• Exercise objective
Your answer must be every line of the data below that holds the string "machine", copied exactly.

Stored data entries

---+---

First-principles data

Within r2SCAN, La7Bi (space group #225) is found to have a K0 of 32 GPa.
Within r2SCAN, Pd5Se4 (space group #14) is found to have a K0 of 110 GPa.
Within r2SCAN+rVV10, AgIn3Sn2Se8 (space group R3m) is found to have a K0 of 54 GPa.
CrMn4Ga (space group #12) was studied in r2SCAN, where its K0 equals 86 GPa.
Ba5Bi2O2 (space group #123) was studied in r2SCAN+rVV10, where its K0 equals 40 GPa.
Within r2SCAN, terbium metal (Tb) (space group #194) is found to have a K0 of 39 GPa. Measurements on Tb (α, hcp, P63/mmc) find a bulk modulus of 39.9 GPa (isothermal).
Within r2SCAN, YRh5As2 (space group Immm) is found to have a K0 of 186 GPa.
Within r2SCAN, LaCo4Ge6 (space group #121) is found to have a K0 of 137 GPa.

Simulation summary

Compound  Symmetry  System  Method  Result
Sc2O2S  P-3m1  -4.5% uniaxial strain along [0001], other dimensions held  PET-OMat-S+D3(BJ) (machine-learned potential)  energy relative to the unstrained cell 20.78 meV/atom; uniaxial stress, positive in tension -11.65 GPa
lithium oxide Li2O  #136  (110) biaxial strain, ε_∥ = -3.6%, ε_⊥ = 0  GGA-PBEsol  energy relative to the unstrained cell 18.94 meV/atom; mean in-plane stress, positive in tension -8.907 GPa
ordered ZnS0.5Te0.5  #160  under biaxial strain of +1% in the (10-10) plane  GGA-PBEsol  energy relative to the unstrained cell 1.139 meV/atom; mean in-plane stress, positive in tension 1.090 GPa
La6Sb3Se2S  C2/m  -3% uniaxial strain along [010]  CHGNet 0.3.0 (machine-learned potential)  energy relative to the unstrained cell 7.924 meV/atom; uniaxial stress, positive in tension -2.993 GPa
B19 TiPt  -  uniaxial strain ∥ [001]: +3%  PET-OMat-S (machine-learned potential)  energy relative to the unstrained cell 9.556 meV/atom; uniaxial stress, positive in tension 6.421 GPa
SnSi2  I-4m2  +2% biaxial strain in the (001) plane  r²SCAN  energy relative to the unstrained cell 7.708 meV/atom; mean in-plane stress, positive in tension 2.444 GPa
CsRbMg3SiAs4  #3  strained +3% in shear between [010] and [100]  r²SCAN  energy relative to the unstrained cell 2.153 meV/atom; shear stress 0.822 GPa
spinel CdAl2O4  -  strained +3% in shear between [110] and [001]  r²SCAN  energy relative to the unstrained cell 3.116 meV/atom; shear stress 3.176 GPa
chalcopyrite CuBS2  -  uniaxially strained by +4.5% along [001], zero transverse strain  PET-MAD-S 1.6+D3(BJ) (machine-learned potential)  energy relative to the unstrained cell 14.61 meV/atom; uniaxial stress, positive in tension 7.199 GPa
MgAs2O6  #162  uniaxial strain ∥ [11-20]: -1.6%  GGA-PBEsol  energy relative to the unstrained cell 2.398 meV/atom; uniaxial stress, positive in tension -4.767 GPa
OsGa3  P42/mnm  -1.2% biaxial strain in the (001) plane  GGA-PBEsol  energy relative to the unstrained cell 3.741 meV/atom; mean in-plane stress, positive in tension -2.883 GPa
B-Ta2O5  -  under biaxial strain of -1% in the (001) plane  PET-OMAD-S (machine-learned potential)  energy relative to the unstrained cell 1.913 meV/atom; mean in-plane stress, positive in tension -2.620 GPa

---+---

• Output of the task
Sc2O2S  P-3m1  -4.5% uniaxial strain along [0001], other dimensions held  PET-OMat-S+D3(BJ) (machine-learned potential)  energy relative to the unstrained cell 20.78 meV/atom; uniaxial stress, positive in tension -11.65 GPa
La6Sb3Se2S  C2/m  -3% uniaxial strain along [010]  CHGNet 0.3.0 (machine-learned potential)  energy relative to the unstrained cell 7.924 meV/atom; uniaxial stress, positive in tension -2.993 GPa
B19 TiPt  -  uniaxial strain ∥ [001]: +3%  PET-OMat-S (machine-learned potential)  energy relative to the unstrained cell 9.556 meV/atom; uniaxial stress, positive in tension 6.421 GPa
chalcopyrite CuBS2  -  uniaxially strained by +4.5% along [001], zero transverse strain  PET-MAD-S 1.6+D3(BJ) (machine-learned potential)  energy relative to the unstrained cell 14.61 meV/atom; uniaxial stress, positive in tension 7.199 GPa
B-Ta2O5  -  under biaxial strain of -1% in the (001) plane  PET-OMAD-S (machine-learned potential)  energy relative to the unstrained cell 1.913 meV/atom; mean in-plane stress, positive in tension -2.620 GPa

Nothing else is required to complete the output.